(WORK TO BE COMPLETED):
Transcribe the lines from the start of the data below through the line with "300 °C 4.8 \\", word for word and nothing more.

(DATA EXCERPTS):
Calculated properties

crystal & theory & remark & result \\
\hline
surface reaction Mo(CH$_{3}$)I$_{3}$(ads) + H(ads) → MoI$_{3}$(ads) + CH$_{4}$(ads) on Mo(110) & harmonic transition-state theory on rev-vdW-DF2 & this method missed its lab check on barriers; a bond is so stretched that an adsorbate may be little more than its pieces; the path may rise further; only an estimate, as no saddle converged & log10 of the site-normalized backward rate constant in s⁻¹ at unit coverages, 300 °C 4.8 \\
the reaction SiI3* → SiI2* + I* on Si-terminated tetragonal MoSi2(112) & harmonic transition-state theory on optB88-vdW//rev-vdW-DF2 & the same calculation in rev-vdW-DF2 missed its lab check on barriers; a pose with a barely broken bond is lower & log10 of the site-normalized backward rate constant in s⁻¹ at unit coverages, 300 °C 6.8 \\
Ru(cyclo-C(CH$_{2}$CH$_{2}$)CHCHCHCHCH)(CH$_{2}$CHCHCH$_{2}$)* → Ru(CH$_{2}$CHCHCH$_{2}$)* + cyclo-C(CH$_{2}$CH$_{2}$)CHCHCHCHCH* on Ru(10$\bar{1}$5) & harmonic transition-state theory on r2SCAN+rVV10//rev-vdW-DF2 & the same calculation in rev-vdW-DF2 missed its lab check on barriers; the barrier may be too low, as DFT didn't follow the whole path & log10 of the site-normalized backward rate constant in s⁻¹ at unit coverages, 300 °C 6.1 \\
formation of SiH$_{2}$F* and an adsorbed fluorine atom from SiH$_{2}$F$_{2}$* on silicon-terminated C49-type TiSi$_{2}$(021) (Miller indices for a < c < b) & harmonic transition-state theory on RPBE//rev-vdW-DF2 & - & log10 of the site-normalized backward rate constant in s⁻¹ at unit coverages, 300 °C 1.4; log10 γ at 300 °C, γ = reaction probability per gas-surface collision -14.1 \\
*CH$_{3}$F → *CH$_{3}$ + *F over Rh(111) & harmonic transition-state theory on RPBE//rev-vdW-DF2 & only an estimate, as no saddle converged & log10 of the site-normalized backward rate constant in s⁻¹ at unit coverages, 300 °C 1.5; log10 γ at 300 °C, γ = reaction probability per gas-surface collision -15.2 \\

Simulation summary

crystal	space group	system	theory	remark	magnetic moment [μB per atom]
DyMn2O6	P-31m, #162	-	HISS	-	0.0
CoMn3Ni4	P4/mmm	+1.6% uniaxial strain along [110]	BLYP	not the ground state	1.0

Calculated properties

## ordered MgTe0.25Se0.75 (Pmn21)
r²SCAN+rVV10 results
net moment: 0.0 μB per atom

## YRh4Ge2 (Pnma), (101) surface
r²SCAN results
work function: 4.5 eV

## RuAs4 (ruthenium arsenide) (C2/m)
r²SCAN results
bulk modulus: 118 GPa

## K2TbCl5 (potassium terbium chloride) (Pnma), (011) surface
r²SCAN results
surface energy: 0.2 J/m²

## rutile TiO2 (P42/mnm)
r²SCAN with independent particles and HSE06's gap, at long wavelengths results
long-wave birefringence by independent particles: 0.194
long-wave refractive index by independent particles: 2.44
measured: size of the birefringence = 0.287 (rutile, at 589 nm), refractive index = 2.616 (rutile, at 589 nm, lower of two principal indices)

## ordered ZnSnSb1.5As0.5 (C2)
r²SCAN+rVV10, harmonic results
lowest phonon among the waves that double the cell (negative if imaginary) by r2SCAN: 38 cm⁻¹
highest phonon at Γ without the LO shift by r2SCAN: 228 cm⁻¹
lowest optical phonon at Γ (negative if imaginary) by r2SCAN: 50 cm⁻¹
mean phonon frequency by r2SCAN: 135 cm⁻¹
zero-point energy by r2SCAN: 25.2 meV per atom
ratio of the lowest phonon gap's upper edge to its lower (1 if there is no gap) by r2SCAN: 1.05

## CrGaO6Sb (P42nm)
Boltzmann equation in the hybrid HSE06 results
share of the lattice thermal conductivity that is tunnelling between modes at 300 K by the Boltzmann equation in HSE06: 3.52 %
mean width of the phonons, as a share of their frequency, in HSE06 at 300 K: 1.4 %

## Bi3Cu2O14Sb3 (21-31) surface (R-3m)
r²SCAN results
surface energy: 0.9 J/m²

## ordered Hg0.75Zn0.25Se (P-43m)
HSEsol results
net moment: 0.0 μB per atom

## La2Ni2Te (lanthanum nickel telluride) (P-6m2)
r²SCAN+rVV10 results
volume: 25 Å³ per atom

## ZnIn2Se4 (I-4)
r²SCAN+rVV10 results
static permittivity: 10

## ordered Mg0.5Hg0.5Te0.5Se0.5 (R3m)
r²SCAN+rVV10 results
lattice thermal conductivity along a at 300 K by the Boltzmann equation in r2SCAN: 1.93 W/(m K)
lattice thermal conductivity along b at 300 K by the Boltzmann equation in r2SCAN: 1.93 W/(m K)
lattice thermal conductivity along c at 300 K by the Boltzmann equation in r2SCAN: 0.91 W/(m K)
free path beyond which half of the heat is carried at 300 K by the Boltzmann equation in r2SCAN: 10.9 nm
mean lattice thermal conductivity with one isotope of each element at 300 K by the Boltzmann equation in r2SCAN: 1.62 W/(m K)
share of the heat-carrying phonons' scattering that is by four-phonon collisions at 300 K by the Boltzmann equation in r2SCAN: 35.8 %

DFT results

crystal & space group & functional & density ρ [g/cm³] & energy relative to the most stable decomposition products [meV/atom] & energy of cohesion [eV per atom] \\
\hline
CaSO3 & P21/c & r2SCAN meta-GGA & 2.94 & 50 & 5.06 \\
AgAu2Ga3O15Sc6 & P-6m2 & r2SCAN meta-GGA & 6.10 & 19 & 5.86 \\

Computed values

Within r2SCAN+rVV10, rhombohedral Mg<sub>3</sub>Ga<sub>2</sub>Se<sub>6</sub> (#146) is found to have an energy above hull of 55 meV/atom, a cohesive energy of 3.59 eV/atom and a density of 3.98 g/cm³. rhombohedral CsTe<sub>2</sub>O<sub>6</sub> (#166) was studied in r2SCAN shifted to the HSE06 gap, where its refractive index at long wavelengths equals 2.33, its electronic permittivity equals 5.41, its refractive index at 589 nm equals 2.81, its birefringence at long wavelengths equals 0.342, its birefringence at 589 nm equals 0.024 and its onset of direct absorption at 1 per μm equals 1.55 eV.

(RESPONSE TO THIS EXERCISE):
Calculated properties

crystal & theory & remark & result \\
\hline
surface reaction Mo(CH$_{3}$)I$_{3}$(ads) + H(ads) → MoI$_{3}$(ads) + CH$_{4}$(ads) on Mo(110) & harmonic transition-state theory on rev-vdW-DF2 & this method missed its lab check on barriers; a bond is so stretched that an adsorbate may be little more than its pieces; the path may rise further; only an estimate, as no saddle converged & log10 of the site-normalized backward rate constant in s⁻¹ at unit coverages, 300 °C 4.8 \\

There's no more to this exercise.